■ Your objective: Beginning with the first line of the data below, set down each line exactly through the line that contains "edge 1.76 eV \\".

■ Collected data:
━━━━
DFT results

Formula & Symmetry & Case & Functional & Remark & Result \\
\hline
W adatom defect in free-standing monolayer h-BN & - & - & HSE06 hybrid DFT & such values missed their lab check & (0/+) thermodynamic transition level above the valence band edge 1.68 eV; Fermi-level position of the +1/0 charge-state transition, with the vacuum level as zero -4.88 eV; (-/0) thermodynamic transition level above the valence band edge 5.07 eV; Fermi-level position of the 0/-1 charge-state transition, with the vacuum level as zero -1.50 eV \\
beta-Ga2O3 & C2/m & Ni on Ga's site, on the Ga site with 6 O neighbours at a mean 2.00 Å, net spin 1 μB at charge 0 and 2 μB at charge -1 & DD-r2SCAN & - & (-/0) thermodynamic transition level above the valence band edge 2.02 eV; (-/0) thermodynamic transition level below the conduction band edge 3.52 eV \\
Sn atom dissolved interstitially in amorphous Si$_{3}$N$_{4}$ & - & lowest-energy site per supercell, averaged over supercells & PBEsol on r2SCAN geometries & not checked against measurements; a learned potential made the glass; the guest binds to a flaw of the glass in some cells; charge or spin leaves the guest in some cells; an electronic state is unsure; a charge between them is left out, as it didn't stay on the guest; inside a band & (2+/4+) thermodynamic transition level above the valence band edge -0.64 eV \\
HfO$_{2}$ & P4$_{2}$/nmc & B incorporated on the O sublattice (BO) & HSE06 hybrid DFT & an unsure finite-size correction; the host's gap may be too narrow & (3-/5+) thermodynamic transition level above the valence band edge 4.56 eV; (3-/5+) thermodynamic transition level below the conduction band edge 1.76 eV \\
YAG (Al$_{5}$Y$_{3}$O$_{12}$) & Ia$\bar{3}$d & Ru in an interstitial position (Ru$_{i}$) & G0W0 from r2SCAN + r2SCAN relaxation energies & a lower state may be missing; less sure for a partly filled d or f shell; an unsure finite-size correction; the host's gap may be too narrow; not converged with the cell's size; not checked against measurements & (2+/3+) thermodynamic transition level above the valence band edge 3.04 eV \\
H adatom adjacent to a vacant Mo site in suspended monolayer 2H-MoS$_{2}$ & - & - & HSE06 hybrid DFT & such values missed their lab check & (0/+) thermodynamic transition level above the valence band edge 0.22 eV; (0/+) thermodynamic transition level below the conduction band edge 2.00 eV; Fermi-level position of the +1/0 charge-state transition, with the vacuum level as zero -6.16 eV; (-/0) thermodynamic transition level above the valence band edge 1.30 eV; (-/0) thermodynamic transition level below the conduction band edge 0.92 eV; Fermi-level position of the 0/-1 charge-state transition, with the vacuum level as zero -5.07 eV \\
α-Al2O3 & R-3c & interstitial Mg & DD-RSH-CAM & a lower state may be missing; the host's gap may be too wide; this method missed its lab check & (+/2+) thermodynamic transition level above the valence band edge 8.95 eV; (+/2+) thermodynamic transition level below the conduction band edge 1.03 eV; (0/+) thermodynamic transition level above the valence band edge 9.19 eV; (0/+) thermodynamic transition level below the conduction band edge 0.79 eV \\
ordered Hf$_{0.5}$Zr$_{0.5}$O$_{2}$ & P2$_{1}$ & Ta incorporated on the Hf sublattice (TaHf), atomically ordered alloy & HSE06 hybrid DFT & spin-orbit coupling matters here, and is left out; less sure for a partly filled d or f shell; the host's gap may be too narrow; this method missed its lab check & (0/+) thermodynamic transition level above the valence band edge 4.68 eV; (0/+) thermodynamic transition level below the conduction band edge 1.07 eV \\
β-Si$_{3}$N$_{4}$ & - & Cr incorporated on the Si sublattice (CrSi) & r2SCAN with HSE06 band edges & less sure for a partly filled d or f shell; the host's gap may be too narrow; this method missed its lab check & (0/+) thermodynamic transition level above the valence band edge 1.05 eV; (0/+) thermodynamic transition level below the conduction band edge 4.71 eV; (-/0) thermodynamic transition level above the valence band edge 2.98 eV; (-/0) thermodynamic transition level below the conduction band edge 2.79 eV; (2-/-) thermodynamic transition level above the valence band edge 4.47 eV; (2-/-) thermodynamic transition level below the conduction band edge 1.29 eV \\
zinc-blende AlAs & F$\bar{4}$3m & Mg in an interstitial position (Mg$_{i}$) & HSE06 hybrid DFT & a lower state may be missing; the guest may have taken a host atom's site; this method missed its lab check & (0/2+) thermodynamic transition level above the valence band edge 1.72 eV; (0/2+) thermodynamic transition level below the conduction band edge 0.37 eV \\
HfSiO$_{4}$ & I4$_{1}$/amd & missing Hf atom (VHf), overall spin moment 2 μB when the defect charge is +2, 1 μB when it is +1, metastable arrangement when it is +1 & HISS & this method missed its lab check & (+/2+) thermodynamic transition level above the valence band edge 1.38 eV; (+/2+) thermodynamic transition level below the conduction band edge 6.83 eV \\
hexagonal La$_{2}$O$_{3}$ & - & P incorporated on the La sublattice (PLa) & HSE06 hybrid DFT & r2SCAN misplaces the host's 4f levels; the host's gap may be too narrow & (0/2+) thermodynamic transition level above the valence band edge 3.79 eV; (0/2+) thermodynamic transition level below the conduction band edge 1.48 eV \\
━━━━
■ Response area:
DFT results

Formula & Symmetry & Case & Functional & Remark & Result \\
\hline
W adatom defect in free-standing monolayer h-BN & - & - & HSE06 hybrid DFT & such values missed their lab check & (0/+) thermodynamic transition level above the valence band edge 1.68 eV; Fermi-level position of the +1/0 charge-state transition, with the vacuum level as zero -4.88 eV; (-/0) thermodynamic transition level above the valence band edge 5.07 eV; Fermi-level position of the 0/-1 charge-state transition, with the vacuum level as zero -1.50 eV \\
beta-Ga2O3 & C2/m & Ni on Ga's site, on the Ga site with 6 O neighbours at a mean 2.00 Å, net spin 1 μB at charge 0 and 2 μB at charge -1 & DD-r2SCAN & - & (-/0) thermodynamic transition level above the valence band edge 2.02 eV; (-/0) thermodynamic transition level below the conduction band edge 3.52 eV \\
Sn atom dissolved interstitially in amorphous Si$_{3}$N$_{4}$ & - & lowest-energy site per supercell, averaged over supercells & PBEsol on r2SCAN geometries & not checked against measurements; a learned potential made the glass; the guest binds to a flaw of the glass in some cells; charge or spin leaves the guest in some cells; an electronic state is unsure; a charge between them is left out, as it didn't stay on the guest; inside a band & (2+/4+) thermodynamic transition level above the valence band edge -0.64 eV \\
HfO$_{2}$ & P4$_{2}$/nmc & B incorporated on the O sublattice (BO) & HSE06 hybrid DFT & an unsure finite-size correction; the host's gap may be too narrow & (3-/5+) thermodynamic transition level above the valence band edge 4.56 eV; (3-/5+) thermodynamic transition level below the conduction band edge 1.76 eV \\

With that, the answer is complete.